All lines from the one containing "[r2SCAN+rVV10] La3InSb in" down to the one containing "[r2SCAN+rVV10] Sb2SnTe4 in", both ends included, are to be given again exactly; omit the rest of the listing below.

=== Section Start ===

[r²SCAN] Ga12InZn6 in R-3m: states at the Fermi level per eV per atom of its element (Zn 3d) = 0.015, states at the Fermi level per eV per atom of its element (In 5s) = 0.11, states at the Fermi level per eV per atom of its element (In 5p) = 0.41, states at the Fermi level per eV per atom of its element (Ga 4s) = 0.092, states at the Fermi level per eV per atom of its element (Ga 4p) = 0.37
[r²SCAN] Au2CaGaZn in I-4m2: states at the Fermi level per eV per atom of its element (Ca 3d) = 0.49, states at the Fermi level per eV per atom of its element (Au 5d) = 0.092, states at the Fermi level per eV per atom of its element (Zn 3d) = 0.008, states at the Fermi level per eV per atom of its element (Ga 4s) = 0.079, states at the Fermi level per eV per atom of its element (Ga 4p) = 0.66
[r2SCAN+rVV10] La3InSb in Fmmm: states at the Fermi level per eV per atom of its element (La 5d) = 0.68, states at the Fermi level per eV per atom of its element (La 4f) = 0.069, states at the Fermi level per eV per atom of its element (In 5s) = 0.015, states at the Fermi level per eV per atom of its element (In 5p) = 0.19, states at the Fermi level per eV per atom of its element (Sb 5s) = 0.008, states at the Fermi level per eV per atom of its element (Sb 5p) = 0.056
[r2SCAN+rVV10] Au2Rb2Te4U in C2/m: states at the Fermi level per eV per atom of its element (Au 5d) = 0.025, states at the Fermi level per eV per atom of its element (U 6d) = 0.083, states at the Fermi level per eV per atom of its element (U 5f) = 1.77, states at the Fermi level per eV per atom of its element (Te 5s) = 0.003, states at the Fermi level per eV per atom of its element (Te 5p) = 0.11
[r²SCAN] Au5Zn6 in Immm: states at the Fermi level per eV per atom of its element (Au 5d) = 0.064, states at the Fermi level per eV per atom of its element (Zn 3d) = 0.005
[r2SCAN+rVV10] Cd2Eu5FSb5 in Cmcm: states at the Fermi level per eV per atom of its element (Eu 5d) = 0.089, states at the Fermi level per eV per atom of its element (Eu 4f) = 0.62, states at the Fermi level per eV per atom of its element (Cd 4d) = 0.004, states at the Fermi level per eV per atom of its element (Sb 5s) = 0.009, states at the Fermi level per eV per atom of its element (Sb 5p) = 0.13, states at the Fermi level per eV per atom of its element (F 2p) = 0.014
[r2SCAN+rVV10] Sb2SnTe4 in Cmcm: states at the Fermi level per eV per atom of its element (Sn 5s) = 0.00, states at the Fermi level per eV per atom of its element (Sn 5p) = 0.002, states at the Fermi level per eV per atom of its element (Sb 5s) = 0.002, states at the Fermi level per eV per atom of its element (Sb 5p) = 0.001, states at the Fermi level per eV per atom of its element (Te 5s) = 0.00, states at the Fermi level per eV per atom of its element (Te 5p) = 0.006
[r²SCAN] Sc4NiRh2Zn in R-3m: states at the Fermi level per eV per atom of its element (Sc 3d) = 0.48, states at the Fermi level per eV per atom of its element (Ni 3d) = 0.52, states at the Fermi level per eV per atom of its element (Rh 4d) = 0.37, states at the Fermi level per eV per atom of its element (Zn 3d) = 0.009
[r²SCAN] Bi2Hf6Mn in P-62m: states at the Fermi level per eV per atom of its element (Hf 5d) = 0.46, states at the Fermi level per eV per atom of its element (Mn 3d) = 0.42, states at the Fermi level per eV per atom of its element (Bi 6s) = 0.003, states at the Fermi level per eV per atom of its element (Bi 6p) = 0.040
[r²SCAN] CuGdZn2 in Cmcm: states at the Fermi level per eV per atom of its element (Gd 5d) = 0.97, states at the Fermi level per eV per atom of its element (Gd 4f) = 0.046, states at the Fermi level per eV per atom of its element (Cu 3d) = 0.070, states at the Fermi level per eV per atom of its element (Zn 3d) = 0.010
[r²SCAN] Nb5Sb in Cmmm: states at the Fermi level per eV per atom of its element (Nb 4d) = 0.82, states at the Fermi level per eV per atom of its element (Sb 5s) = 0.023, states at the Fermi level per eV per atom of its element (Sb 5p) = 0.11
[r²SCAN] HfIn2Pd8 in C2/m: states at the Fermi level per eV per atom of its element (Hf 5d) = 0.64, states at the Fermi level per eV per atom of its element (Pd 4d) = 0.27, states at the Fermi level per eV per atom of its element (In 5s) = 0.11, states at the Fermi level per eV per atom of its element (In 5p) = 0.40
[r²SCAN] FeZn8 in I4/mmm: states at the Fermi level per eV per atom of its element (Fe 3d) = 0.63, states at the Fermi level per eV per atom of its element (Zn 3d) = 0.006
[r²SCAN] La2P4PdRh3 in P-4m2: states at the Fermi level per eV per atom of its element (La 5d) = 0.42, states at the Fermi level per eV per atom of its element (La 4f) = 0.084, states at the Fermi level per eV per atom of its element (Rh 4d) = 0.57, states at the Fermi level per eV per atom of its element (Pd 4d) = 0.46, states at the Fermi level per eV per atom of its element (P 3p) = 0.30
[r²SCAN] IrMgRh6 in Fm-3m: states at the Fermi level per eV per atom of its element (Rh 4d) = 0.97, states at the Fermi level per eV per atom of its element (Ir 5d) = 1.11
[r²SCAN] CaGe2Pd2 in P4/nmm: states at the Fermi level per eV per atom of its element (Ca 3d) = 0.36, states at the Fermi level per eV per atom of its element (Pd 4d) = 0.29, states at the Fermi level per eV per atom of its element (Ge 4s) = 0.060, states at the Fermi level per eV per atom of its element (Ge 4p) = 0.50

DFT results

compound & symmetry & case & method & remark & result & experimental value \\
\hline
Zr3TiN & R-3m & Se substituting for N, 1 in 7 & DFT (PBEsol) & - & density of states within about 0.4 eV of the Fermi energy 0.910 states/eV per atom & - \\
ZrCuGa & Pnma & (100) surface, 9.7 Å film & HISS & - & work function φ 4.71 eV & - \\
(100) Pd$_7$MgSb$_2$As$_2$ surface & No. 12 & 8.1 Å film & DFT (r2SCAN) & - & average nearest-neighbour interatomic distance 2.526 Å; extent of the slab's atomic coordinates along the surface normal 7.639 Å; separation of the closest pair of atoms 2.388 Å & - \\
Ta2Fe3Ga & P63/mmc & (10-10) surface, 4.2 Å film & hybrid DFT (HSE06) & - & net spin moment 1.47 Bohr magnetons per atom & - \\
AlIn$_3$N$_2$P$_2$ & No. 8 & - & DFT (PBEsol) & - & V/N 18.8 Å3/atom & - \\
Ca2AuZn4Si3 & P-4m2 & Hf substituting for Ca, 1 in 8 & HSEsol & - & density of states within about 0.4 eV of the Fermi energy 0.207 states/eV per atom & - \\
(101) In$_2$Co surface & No. 140 & 4.2 Å film & hybrid DFT (HSE06) & doubtful: it includes the strain energy of another functional's geometry & surface energy per unit area 0.91 J m⁻² & - \\
MgMoF6 & P-31c & V substituting for Mo, 1 in 6 & DFT (r2SCAN) & - & a-axis length 4.960 Å; unit-cell edge length c 9.400 Å; change in average atomic volume -1.230 % & - \\
La$_2$CaAs$_2$ & No. 127 & - & PET-OMat-S (machine-learned potential) & - & heat of formation -1.23 eV per atom & - \\
rock-salt MgSe & Fm-3m & - & DFT (r2SCAN) & doubtful & electron band mass 0.30 m_0 & - \\
BiInMg & No. 62 & neutral Bi-on-In antisite (Bi$_\text{In}$), 24-atom cell & DFT (r2SCAN) & - & average outward breathing displacement of the defect's nearest neighbours -0.003 Å; maximum atomic displacement in the host lattice 0.187 Å & - \\
CaRh2GaSi & P4/nmm & Cu substituting for Ga, 1 in 6 & HISS & - & density of states within about 0.4 eV of the Fermi energy 0.239 states/eV per atom & - \\
(110) Ga$_3$Mn$_2$ surface & No. 83 & 8.5 Å film & DFT (r2SCAN) & - & work function φ 4.14 eV & - \\
AgIn3 & Pm-3m & neutral In vacancy (10-fold site), 24-atom cell & DFT-LDA & doubtful & density of states within about 0.4 eV of the Fermi energy 0.389 states/eV per atom & - \\
ScHfZr2N4 & P2/m & neutral C interstitial, 32-atom cell & DFT (r2SCAN) & - & density of states within about 0.4 eV of the Fermi energy 0.248 states/eV per atom & - \\
(11-20) Pt$_2$CoRh surface & No. 166 & 4.0 Å film & DFT (r2SCAN) & - & net spin moment 1.22 Bohr magnetons per atom & - \\
pyrochlore gadolinium stannate & - & Si at the O position (Si$_\text{O}$) (next to 4 Gd), 1 in 28 & DFT (r2SCAN) & - & substitutional energy 13.21 eV & - \\
LiSnS2 & R-3m & (11-20) surface, 9.4 Å film & DFT (PBEsol) & - & work function φ 4.58 eV & - \\
Si$_7$C$_4$Ge$_3$ & No. 146 & - & r2SCAN+SOC & - & heat of formation 0.12 eV per atom & - \\
CaCdFe2Ge4O12 & C2 & - & hybrid DFT (HSE06) & - & net spin moment 0.40 Bohr magnetons per atom & - \\
AlRu$_3$IrTa$_3$ & No. 107 & - & PET-OMat-S (machine-learned potential) & - & G$_{VRH}$ 73.65 GPa; E$_{VRH}$ 199.7 GPa; max. Γ phonon freq. (computed cell) 340.5 1/cm; VRH Poisson's ratio 0.356; longitudinal wave velocity of the polycrystalline aggregate 4.801 km s⁻¹; v$_t$ (polycrystal) 2.271 km s⁻¹ & - \\
SiGe & No. 160 & neutral Ge-on-Si antisite (Ge$_\text{Si}$) (site 5 of 8), 48-atom cell & DFT (r2SCAN) & - & calculated largest energy gap near the Fermi level 0.661 eV; calculated E$_{LUMO}$ − E$_{HOMO}$ 0.661 eV & Si0.5Ge0.5 (alloy, amorphous): optical gap = 1.43 eV (film, hydrogenated a-Si,Ge:H, about 50 at.% Ge, magnetron sputtered, Tauc plot) \\
Pd$_3$HfSc$_2$Ge$_3$ & No. 38 & neutral Ge-on-Sc antisite (Ge$_\text{Sc}$), 36-atom cell & hybrid DFT (HSE06) & - & density of states within about 0.4 eV of the Fermi energy 0.370 states/eV per atom & - \\
8H-carborundum & - & Nb at the Si position (Nb$_\text{Si}$) (site 2 of 4), 4.17% Nb & PBEsol+DMFT & - & max. long-lived d moment (PM state) 0.345 μ_B; largest equal-time local magnetic moment of any d shell 1.640 μ_B & - \\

=== Section End ===

SOLVED PROBLEM =>
[r2SCAN+rVV10] La3InSb in Fmmm: states at the Fermi level per eV per atom of its element (La 5d) = 0.68, states at the Fermi level per eV per atom of its element (La 4f) = 0.069, states at the Fermi level per eV per atom of its element (In 5s) = 0.015, states at the Fermi level per eV per atom of its element (In 5p) = 0.19, states at the Fermi level per eV per atom of its element (Sb 5s) = 0.008, states at the Fermi level per eV per atom of its element (Sb 5p) = 0.056
[r2SCAN+rVV10] Au2Rb2Te4U in C2/m: states at the Fermi level per eV per atom of its element (Au 5d) = 0.025, states at the Fermi level per eV per atom of its element (U 6d) = 0.083, states at the Fermi level per eV per atom of its element (U 5f) = 1.77, states at the Fermi level per eV per atom of its element (Te 5s) = 0.003, states at the Fermi level per eV per atom of its element (Te 5p) = 0.11
[r²SCAN] Au5Zn6 in Immm: states at the Fermi level per eV per atom of its element (Au 5d) = 0.064, states at the Fermi level per eV per atom of its element (Zn 3d) = 0.005
[r2SCAN+rVV10] Cd2Eu5FSb5 in Cmcm: states at the Fermi level per eV per atom of its element (Eu 5d) = 0.089, states at the Fermi level per eV per atom of its element (Eu 4f) = 0.62, states at the Fermi level per eV per atom of its element (Cd 4d) = 0.004, states at the Fermi level per eV per atom of its element (Sb 5s) = 0.009, states at the Fermi level per eV per atom of its element (Sb 5p) = 0.13, states at the Fermi level per eV per atom of its element (F 2p) = 0.014
[r2SCAN+rVV10] Sb2SnTe4 in Cmcm: states at the Fermi level per eV per atom of its element (Sn 5s) = 0.00, states at the Fermi level per eV per atom of its element (Sn 5p) = 0.002, states at the Fermi level per eV per atom of its element (Sb 5s) = 0.002, states at the Fermi level per eV per atom of its element (Sb 5p) = 0.001, states at the Fermi level per eV per atom of its element (Te 5s) = 0.00, states at the Fermi level per eV per atom of its element (Te 5p) = 0.006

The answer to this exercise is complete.